_Task goal_
Looking at the listing, state how many of its lines contain the string "PBEsol". Write only the number.

_Provided material_
compound; case; theory; remark; Mo 3d5/2 binding energy (referenced to the Fermi level, calibrated to one measured line) [eV]; Mo 3d5/2 BE shift from the substrate signal [eV]
adsorbate-free Mo (110) facet; "surface Mo atom (bonded to 10 Mo, and to Cl of the adsorbate; level with the adsorbate-free surface's top heavy atom; one of 7 alike) beside the adsorbed product of the step WCl5 → WCl4* + Cl*, surface coverage 0.89 nm⁻²"; PBEsol ΔSCF on r²SCAN+rVV10 geometries; "its lab check passed, but had no case like this; the product may have lower forms"; 227.70; -0.19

Calculated properties

With GGA-PBEsol, we obtain for CoNiGeSi (space group Pmc21) (-4.5% uniaxial strain along [100]) a maximum distance from Co to its first-shell neighbors of 2.379 Å and a mean ε_trans of 1.874 %. With GGA-PBEsol, we obtain for Fe2CoNi3B6 (space group Amm2, #38) a maximum distance from Co to its first-shell neighbors of 2.127 Å. With GGA-PBE, we obtain for Fe8Co5Ni3 (space group P2/m) (+0.8% biaxial strain in the (001) plane) a maximum distance from Co to its first-shell neighbors of 3.094 Å and a lattice strain perpendicular to the (001) planes of -0.849 %. With GGA-PBEsol, we obtain for PdPtCo2O4 (space group C2/m) (-1.5% biaxial strain in the (100) plane) a maximum distance from Co to its first-shell neighbors of 1.879 Å and a lattice strain perpendicular to the (100) planes of 0.839 %.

_Reply to the task_
2